**TASK BRIEF**.
As the answer, set down the lines below from the one containing "Ni 1.594 2.402 13.181" through the one containing "Al 0.481 8.457 14.566", exactly and inclusively, and no others.
'''
Ni 7.181 5.584 13.183
Ni 0.804 6.416 13.199
Ni -1.623 7.991 13.192
Ni 2.397 8.788 13.185
Ni -3.97 9.586 13.192
Al 2.109 0.437 14.607
Al 5.885 1.257 14.572
Al -0.41 2.003 14.605
Al 3.673 2.83 14.556
Al 7.462 3.567 14.591
Al 1.327 4.422 14.591
Al 5.116 5.159 14.556
Al -1.188 5.986 14.605
Al 2.903 6.732 14.572
Al 6.679 7.552 14.606
Al 0.401 8.473 14.579
Al 4.392 9.104 14.579
H 0.084 0.054 14.743
H 7.996 1.526 14.747
H 1.552 2.386 14.739
H -0.799 3.995 14.748
H 7.236 5.603 14.739
H 0.792 6.463 14.747
H -1.682 7.935 14.743
H 2.397 8.789 14.742
H 3.542 2.779 16.139
H 5.246 5.209 16.139
H 1.988 0.383 16.182
H 6.013 1.196 16.152
H -0.403 2.002 16.184
H 7.632 3.586 16.163
H 1.157 4.404 16.163
H -1.194 5.987 16.184
H 2.775 6.794 16.152
H 6.799 7.606 16.182
H 0.354 8.399 16.159
H 4.439 9.177 16.159

A slab (Al48H20Ni36), relaxed in rev-vdW-DF2 with the first 48 atoms held:
104
Lattice="10.3862 0 0 -3.9947 9.5872 0 0 0 22.5" pbc="T T F"
Al 1.997 0.4 6
Al 5.992 1.198 6
Al -0.399 1.997 6
Al 3.595 2.796 6
Al 7.59 3.595 6
Al 1.198 4.394 6
Al 5.193 5.193 6
Al -1.198 5.992 6
Al 2.796 6.791 6
Al 6.791 7.59 6
Al 0.399 8.389 6
Al 4.394 9.188 6
Ni 0 0 7.44
Ni 3.995 0.799 7.44
Ni 7.989 1.598 7.44
Ni 1.598 2.397 7.44
Ni 5.593 3.196 7.44
Ni -0.799 3.995 7.44
Ni 3.196 4.794 7.44
Ni 7.19 5.593 7.44
Ni 0.799 6.392 7.44
Ni 4.794 7.19 7.44
Ni -1.598 7.989 7.44
Ni 2.397 8.788 7.44
Al 1.997 0.4 8.881
Al 5.992 1.198 8.881
Al -0.399 1.997 8.881
Al 3.595 2.796 8.881
Al 7.59 3.595 8.881
Al 1.198 4.394 8.881
Al 5.193 5.193 8.881
Al -1.198 5.992 8.881
Al 2.796 6.791 8.881
Al 6.791 7.59 8.881
Al 0.399 8.389 8.881
Al 4.394 9.188 8.881
Ni 0 0 10.321
Ni 3.995 0.799 10.321
Ni 7.989 1.598 10.321
Ni 1.598 2.397 10.321
Ni 5.593 3.196 10.321
Ni -0.799 3.995 10.321
Ni 3.196 4.794 10.321
Ni 7.19 5.593 10.321
Ni 0.799 6.392 10.321
Ni 4.794 7.19 10.321
Ni -1.598 7.989 10.321
Ni 2.397 8.788 10.321
Al 1.993 0.397 11.728
Al 5.995 1.203 11.717
Al -0.403 1.997 11.734
Al 3.597 2.8 11.715
Al 7.6 3.592 11.735
Al 1.197 4.398 11.725
Al 5.195 5.188 11.716
Al -1.201 5.991 11.736
Al 2.792 6.785 11.704
Al 6.795 7.591 11.726
Al 0.388 8.389 11.716
Al 4.401 9.193 11.716
Ni 3.99 0.81 13.108
Ni 3.196 4.793 13.112
Ni 4.793 7.189 13.098
Ni 2.398 8.78 13.096
Ni 0.001 0 13.196
Ni 7.989 1.583 13.201
Ni 1.594 2.402 13.181
Ni 5.605 3.201 13.189
Ni -0.777 3.997 13.199
Ni 7.177 5.586 13.191
Ni 0.797 6.403 13.191
Ni -1.612 7.986 13.198
Al 2.843 6.822 14.543
Al 2.122 0.405 14.604
Al 5.93 1.116 14.57
Al -0.395 1.978 14.611
Al 3.624 2.791 14.555
Al 7.573 3.592 14.6
Al 1.348 4.434 14.613
Al 5.055 5.251 14.591
Al -1.194 6.007 14.604
Al 6.671 7.578 14.597
Al 0.481 8.457 14.566
Al 4.302 9.096 14.577
H 0.065 0.04 14.744
H 7.988 1.599 14.75
H 1.54 2.375 14.74
H 5.643 3.215 14.744
H -0.739 4.003 14.744
H 7.184 5.573 14.742
H 0.757 6.408 14.745
H -1.667 7.947 14.747
H 3.569 2.798 16.139
H 2.776 6.771 16.131
H 0.343 8.387 16.144
H 1.98 0.4 16.179
H 6.016 1.21 16.151
H -0.413 2.021 16.189
H 7.643 3.604 16.176
H 1.154 4.378 16.18
H 5.245 5.19 16.163
H -1.219 5.962 16.181
H 6.789 7.58 16.174
H 4.444 9.214 16.151

A slab (Al48H20Ni36), relaxed in rev-vdW-DF2 with the first 48 atoms held:
104
Lattice="10.3862 0 0 -3.9947 9.5872 0 0 0 22.5" pbc="T T F"
Al 1.997 0.4 6
Al 5.992 1.198 6
Al -0.399 1.997 6
Al 3.595 2.796 6
Al 7.59 3.595 6
Al 1.198 4.394 6
Al 5.193 5.193 6
Al -1.198 5.992 6
Al 2.796 6.791 6
Al 6.791 7.59 6
Al 0.399 8.389 6
Al 4.394 9.188 6
Ni 0 0 7.44
Ni 3.995 0.799 7.44
Ni 7.989 1.598 7.44
Ni 1.598 2.397 7.44
Ni 5.593 3.196 7.44
Ni -0.799 3.995 7.44
Ni 3.196 4.794 7.44
Ni 7.19 5.593 7.44
Ni 0.799 6.392 7.44
Ni 4.794 7.19 7.44
Ni -1.598 7.989 7.44
Ni 2.397 8.788 7.44
Al 1.997 0.4 8.881
Al 5.992 1.198 8.881
Al -0.399 1.997 8.881
Al 3.595 2.796 8.881
Al 7.59 3.595 8.881
Al 1.198 4.394 8.881
Al 5.193 5.193 8.881
Al -1.198 5.992 8.881
Al 2.796 6.791 8.881
Al 6.791 7.59 8.881
Al 0.399 8.389 8.881
Al 4.394 9.188 8.881
Ni 0 0 10.321
Ni 3.995 0.799 10.321
Ni 7.989 1.598 10.321
Ni 1.598 2.397 10.321
Ni 5.593 3.196 10.321
Ni -0.799 3.995 10.321
Ni 3.196 4.794 10.321
Ni 7.19 5.593 10.321
Ni 0.799 6.392 10.321
Ni 4.794 7.19 10.321
Ni -1.598 7.989 10.321
Ni 2.397 8.788 10.321
Al 1.996 0.397 11.713
Al 6 1.199 11.729
Al -0.405 1.997 11.727
Al 3.602 2.799 11.701
Al 7.596 3.587 11.738
Al 1.195 4.404 11.715
Al 5.197 5.191 11.712
Al -1.201 5.997 11.738
Al 2.793 6.79 11.714
Al 6.79 7.587 11.722
Al 0.391 8.388 11.728
Al 4.397 9.188 11.725
Ni 3.988 0.817 13.106
Ni 1.603 2.405 13.095
Ni 3.201 4.785 13.103
Ni 4.793 7.181 13.107
Ni 8.001 1.575 13.212
Ni 5.585 3.21 13.192
Ni -0.78 4 13.196
Ni 7.177 5.585 13.191
Ni 0.805 6.399 13.203
Ni -1.635 8.001 13.201
Ni 2.4 8.773 13.185
Ni -3.979 9.586 13.185
Al 2.072 0.504 14.586
Al 5.889 1.19 14.584
Al -0.29 2.011 14.589
Al 3.544 2.797 14.554
Al 7.59 3.571 14.599
Al 1.323 4.344 14.584
Al 5.082 5.228 14.587
Al -1.182 6.004 14.6
Al 2.86 6.729 14.573
Al 6.692 7.564 14.598
Al 0.369 8.471 14.573
Al 4.398 9.108 14.589
H 0.04 0.002 14.743
H 5.619 3.241 14.746
H -0.801 4.029 14.746
H 7.205 5.548 14.743
H -1.688 7.984 14.75
H 2.393 8.755 14.743
H 8.008 1.555 14.755
H 0.796 6.433 14.751
H 3.617 2.79 16.141
H 1.979 0.386 16.163
H 6.018 1.196 16.16
H -0.404 2.01 16.166
H 7.615 3.592 16.177
H 1.154 4.408 16.158
H 5.236 5.208 16.163
H -1.22 5.993 16.178
H 2.802 6.796 16.157
H 6.782 7.569 16.177
H 0.373 8.403 16.154
H 4.414 9.174 16.169

A slab (Al48H23Ni36), relaxed in rev-vdW-DF2 with the first 48 atoms held:
107
Lattice="10.3862 0 0 -3.9947 9.5872 0 0 0 22.5" pbc="T T F"
Al 1.997 0.4 6
Al 5.992 1.198 6
Al -0.399 1.997 6
Al 3.595 2.796 6
Al 7.59 3.595 6
Al 1.198 4.394 6
Al 5.193 5.193 6
Al -1.198 5.992 6
Al 2.796 6.791 6
Al 6.791 7.59 6
Al 0.399 8.389 6
Al 4.394 9.188 6
Ni 0 0 7.44
Ni 3.995 0.799 7.44
Ni 7.989 1.598 7.44
Ni 1.598 2.397 7.44
Ni 5.593 3.196 7.44
Ni -0.799 3.995 7.44
Ni 3.196 4.794 7.44
Ni 7.19 5.593 7.44
Ni 0.799 6.392 7.44
Ni 4.794 7.19 7.44
Ni -1.598 7.989 7.44
Ni 2.397 8.788 7.44
Al 1.997 0.4 8.881
Al 5.992 1.198 8.881
Al -0.399 1.997 8.881
Al 3.595 2.796 8.881
Al 7.59 3.595 8.881
Al 1.198 4.394 8.881
Al 5.193 5.193 8.881
Al -1.198 5.992 8.881
Al 2.796 6.791 8.881
Al 6.791 7.59 8.881
Al 0.399 8.389 8.881
Al 4.394 9.188 8.881
Ni 0 0 10.321
Ni 3.995 0.799 10.321
Ni 7.989 1.598 10.321
Ni 1.598 2.397 10.321
Ni 5.593 3.196 10.321
Ni -0.799 3.995 10.321
Ni 3.196 4.794 10.321
Ni 7.19 5.593 10.321
Ni 0.799 6.392 10.321
Ni 4.794 7.19 10.321
Ni -1.598 7.989 10.321
Ni 2.397 8.788 10.321
Al 1.999 0.4 11.723
Al 5.99 1.204 11.724
Al -0.399 1.999 11.723
Al 3.595 2.794 11.723
Al 7.592 3.59 11.724
Al 1.197 4.393 11.723
Al 5.194 5.191 11.711
Al -1.192 5.992 11.724
Al 2.794 6.791 11.711
Al 6.793 7.59 11.711
Al 0.393 8.389 11.724
Al 4.394 9.19 11.711
Ni 4.794 7.19 13.103
Ni 0.004 0.006 13.191
Ni 3.991 0.801 13.205
Ni 7.992 1.581 13.206
Ni 1.598 2.397 13.205
Ni 5.59 3.212 13.206
Ni -0.795 3.992 13.205
Ni 3.191 4.787 13.19
Ni 7.198 5.588 13.19
Ni 0.816 6.395 13.206
Ni -1.614 7.985 13.206
Ni 2.389 8.793 13.19
Al 1.994 0.387 14.584
Al 6.004 1.199 14.576
Al -0.409 1.989 14.584
Al 3.605 2.804 14.584
Al 7.578 3.595 14.576
Al 1.202 4.406 14.584
Al 5.176 5.284 14.564
Al -1.202 6.003 14.576
Al 2.887 6.81 14.563
Al 6.701 7.571 14.564
Al 0.404 8.378 14.576
Al 4.412 9.097 14.563
H 7.223 5.572 14.75
H 2.365 8.81 14.75
H 0.021 0.03 14.75
H 4.002 0.794 14.757
H 8.003 1.552 14.756
H 1.598 2.397 14.757
H 5.579 3.242 14.756
H -0.807 4 14.757
H 3.176 4.763 14.75
H 0.847 6.397 14.756
H -1.645 7.984 14.756
H 5.192 5.191 16.144
H 2.795 6.79 16.144
H 6.794 7.591 16.144
H 4.395 9.188 16.144
H 2.007 0.411 16.164
H 5.982 1.216 16.157
H -0.393 2.011 16.164
H 3.588 2.782 16.164
H 7.6 3.577 16.157
H 1.188 4.382 16.164
H -1.178 5.989 16.157
H 0.379 8.391 16.156

A slab (Al48H23Ni36), relaxed in rev-vdW-DF2 with the first 48 atoms held:
107
Lattice="10.3862 0 0 -3.9947 9.5872 0 0 0 22.5" pbc="T T F"
Al 1.997 0.4 6
Al 5.992 1.198 6
Al -0.399 1.997 6
Al 3.595 2.796 6
Al 7.59 3.595 6
Al 1.198 4.394 6
Al 5.193 5.193 6
Al -1.198 5.992 6
Al 2.796 6.791 6
Al 6.791 7.59 6
Al 0.399 8.389 6
Al 4.394 9.188 6
Ni 0 0 7.44
Ni 3.995 0.799 7.44
Ni 7.989 1.598 7.44
Ni 1.598 2.397 7.44
Ni 5.593 3.196 7.44
Ni -0.799 3.995 7.44
Ni 3.196 4.794 7.44
Ni 7.19 5.593 7.44
Ni 0.799 6.392 7.44
Ni 4.794 7.19 7.44
Ni -1.598 7.989 7.44
Ni 2.397 8.788 7.44
Al 1.997 0.4 8.881
Al 5.992 1.198 8.881
Al -0.399 1.997 8.881
Al 3.595 2.796 8.881
Al 7.59 3.595 8.881
Al 1.198 4.394 8.881
Al 5.193 5.193 8.881
Al -1.198 5.992 8.881
Al 2.796 6.791 8.881
Al 6.791 7.59 8.881
Al 0.399 8.389 8.881
Al 4.394 9.188 8.881
Ni 0 0 10.321
Ni 3.995 0.799 10.321
Ni 7.989 1.598 10.321
Ni 1.598 2.397 10.321
Ni 5.593 3.196 10.321
Ni -0.799 3.995 10.321
Ni 3.196 4.794 10.321
Ni 7.19 5.593 10.321
Ni 0.799 6.392 10.321
Ni 4.794 7.19 10.321
Ni -1.598 7.989 10.321
Ni 2.397 8.788 10.321
Al 2.001 0.397 11.731
Al 5.992 1.198 11.738
Al -0.403 2 11.731
Al 3.599 2.775 11.71
Al 7.599 3.589 11.734
Al 1.177 4.39 11.71
Al 5.211 5.181 11.687
Al -1.198 5.992 11.738
Al 2.779 6.803 11.687
Al 6.812 7.594 11.71
Al 0.391 8.395 11.734
Al 4.39 9.209 11.71
Ni 3.129 4.693 13.116
Ni 4.861 7.291 13.116
Ni 0.005 0.008 13.207
Ni 3.988 0.819 13.224
Ni 7.996 1.578 13.224
Ni 1.592 2.389 13.207
Ni 5.592 3.22 13.217
Ni -0.778 3.997 13.224
Ni 7.168 5.584 13.217
Ni 0.822 6.4 13.217
Ni -1.619 7.988 13.224
Ni 2.398 8.764 13.217
H 3.995 5.992 13.298
Al 1.999 0.398 14.608
Al 5.992 1.198 14.59
Al -0.401 1.999 14.608
Al 3.585 2.878 14.613
Al 7.597 3.591 14.58
Al 1.279 4.417 14.613
Al 5.165 5.212 14.602
Al -1.198 5.992 14.591
Al 2.825 6.772 14.602
Al 6.711 7.568 14.613
Al 0.393 8.393 14.58
Al 4.405 9.105 14.613
H 0.038 0.058 14.77
H 3.995 0.847 14.774
H 7.989 1.55 14.774
H 1.559 2.34 14.77
H 5.608 3.178 14.774
H -0.755 4.014 14.774
H 7.212 5.585 14.774
H 0.778 6.399 14.774
H -1.642 7.971 14.774
H 2.382 8.806 14.774
H 2.021 0.384 16.189
H 5.992 1.198 16.172
H -0.424 2.014 16.189
H 3.581 2.781 16.192
H 7.58 3.602 16.162
H 1.191 4.376 16.193
H 5.109 5.249 16.18
H -1.198 5.992 16.172
H 2.883 6.734 16.18
H 6.799 7.609 16.193
H 0.409 8.383 16.162
H 4.409 9.203 16.193

A slab (Al48H23Ni36), relaxed in rev-vdW-DF2 with the first 48 atoms held:
107
Lattice="10.3862 0 0 -3.9947 9.5872 0 0 0 22.5" pbc="T T F"
Al 1.997 0.4 6
Al 5.992 1.198 6
Al -0.399 1.997 6
Al 3.595 2.796 6
Al 7.59 3.595 6
Al 1.198 4.394 6
Al 5.193 5.193 6
Al -1.198 5.992 6
Al 2.796 6.791 6
Al 6.791 7.59 6
Al 0.399 8.389 6
Al 4.394 9.188 6
Ni 0 0 7.44
Ni 3.995 0.799 7.44
Ni 7.989 1.598 7.44
Ni 1.598 2.397 7.44
Ni 5.593 3.196 7.44
Ni -0.799 3.995 7.44
Ni 3.196 4.794 7.44
Ni 7.19 5.593 7.44
Ni 0.799 6.392 7.44
Ni 4.794 7.19 7.44
Ni -1.598 7.989 7.44
Ni 2.397 8.788 7.44
Al 1.997 0.4 8.881
Al 5.992 1.198 8.881
Al -0.399 1.997 8.881
Al 3.595 2.796 8.881
Al 7.59 3.595 8.881
Al 1.198 4.394 8.881
Al 5.193 5.193 8.881
Al -1.198 5.992 8.881
Al 2.796 6.791 8.881
Al 6.791 7.59 8.881
Al 0.399 8.389 8.881
Al 4.394 9.188 8.881
Ni 0 0 10.321
Ni 3.995 0.799 10.321
Ni 7.989 1.598 10.321
Ni 1.598 2.397 10.321
Ni 5.593 3.196 10.321
Ni -0.799 3.995 10.321
Ni 3.196 4.794 10.321
Ni 7.19 5.593 10.321
Ni 0.799 6.392 10.321
Ni 4.794 7.19 10.321
Ni -1.598 7.989 10.321
Ni 2.397 8.788 10.321
Al 2.004 0.394 11.733
Al 5.986 1.203 11.738
Al -0.399 1.996 11.718
Al 3.6 2.783 11.732
Al 7.59 3.587 11.723
Al 1.188 4.388 11.715
Al 5.215 5.175 11.689
Al -1.193 5.994 11.724
Al 2.773 6.809 11.69
Al 6.808 7.6 11.713
Al 0.391 8.392 11.735
Al 4.391 9.205 11.712
Ni -0.798 3.991 13.117
H 3.999 5.976 13.073
Ni 4.849 7.28 13.137
Ni 0.004 0.025 13.21
Ni 3.995 0.796 13.225
Ni 7.984 1.576 13.206
Ni 1.602 2.381 13.214
Ni 5.597 3.229 13.233
Ni 3.094 4.678 13.247
Ni 7.172 5.594 13.195
Ni 0.839 6.396 13.213
Ni -1.61 7.969 13.224
Ni 2.396 8.778 13.21
Al 1.981 0.382 14.604
Al 6.008 1.211 14.594
Al -0.427 2.071 14.583
Al 3.599 2.786 14.639
Al 7.679 3.609 14.573
Al 1.078 4.37 14.621
Al 5.218 5.24 14.612
Al -1.187 5.915 14.565
Al 2.843 6.817 14.62
Al 6.733 7.581 14.604
Al 0.387 8.37 14.594
Al 4.42 9.126 14.614
H 0.011 0.096 14.769
H 4.001 0.792 14.776
H 7.982 1.523 14.762
H 1.613 2.344 14.777
H 5.613 3.226 14.782
H 3.114 4.753 14.804
H 7.207 5.607 14.761
H 0.853 6.412 14.77
H -1.621 7.931 14.771
H 2.369 8.827 14.768
H -1.176 5.978 16.148
H 2.029 0.373 16.184
H 5.974 1.204 16.175
H -0.416 2.024 16.167
H 3.607 2.767 16.218
H 7.573 3.599 16.153
H 1.177 4.377 16.201
H 5.115 5.253 16.189
H 2.86 6.78 16.2
H 6.784 7.61 16.185
H 0.412 8.386 16.174
H 4.389 9.181 16.195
'''
**YOUR RESPONSE**.
Ni 1.594 2.402 13.181
Ni 5.605 3.201 13.189
Ni -0.777 3.997 13.199
Ni 7.177 5.586 13.191
Ni 0.797 6.403 13.191
Ni -1.612 7.986 13.198
Al 2.843 6.822 14.543
Al 2.122 0.405 14.604
Al 5.93 1.116 14.57
Al -0.395 1.978 14.611
Al 3.624 2.791 14.555
Al 7.573 3.592 14.6
Al 1.348 4.434 14.613
Al 5.055 5.251 14.591
Al -1.194 6.007 14.604
Al 6.671 7.578 14.597
Al 0.481 8.457 14.566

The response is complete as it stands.